Exercise goal >> Nothing in the records should change; write them all out exactly.

::::::

Surrogate-model predictions for real and hypothetical materials

ML-r²SCAN+rVV10 predicts that Zn3IrTe5 (space group I-4, no. 82) has a Young's modulus of 49.4 GPa.
ML-r²SCAN gives SnMnY2 (space group P4/mmm, no. 123) an ωp,min of 2.51 eV.
ML-r²SCAN predicts that Au18Pd7Sn3Zn2Nb7 (space group P4/mmm, no. 123) has an interband imaginary permittivity ε″ at 2 eV of 18.6.
ML-r²SCAN gives Ba2BiNbO6 (space group Cmc21) a k²_max (thickness-shear mode) of 4.6 %.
Crystal	Functional	Remark	CBO (second layer − the first layer) [eV]
interface of Zn0.8125Mg0.1875S0.0625Se0.9375 with In0.5Ga0.5As0.625P0.375 (substrate: GaAs(110))	ML-HSE06 + SOC	this method failed a lab check	-0.24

::::::

Output >>
Surrogate-model predictions for real and hypothetical materials

ML-r²SCAN+rVV10 predicts that Zn3IrTe5 (space group I-4, no. 82) has a Young's modulus of 49.4 GPa.
ML-r²SCAN gives SnMnY2 (space group P4/mmm, no. 123) an ωp,min of 2.51 eV.
ML-r²SCAN predicts that Au18Pd7Sn3Zn2Nb7 (space group P4/mmm, no. 123) has an interband imaginary permittivity ε″ at 2 eV of 18.6.
ML-r²SCAN gives Ba2BiNbO6 (space group Cmc21) a k²_max (thickness-shear mode) of 4.6 %.
Crystal	Functional	Remark	CBO (second layer − the first layer) [eV]
interface of Zn0.8125Mg0.1875S0.0625Se0.9375 with In0.5Ga0.5As0.625P0.375 (substrate: GaAs(110))	ML-HSE06 + SOC	this method failed a lab check	-0.24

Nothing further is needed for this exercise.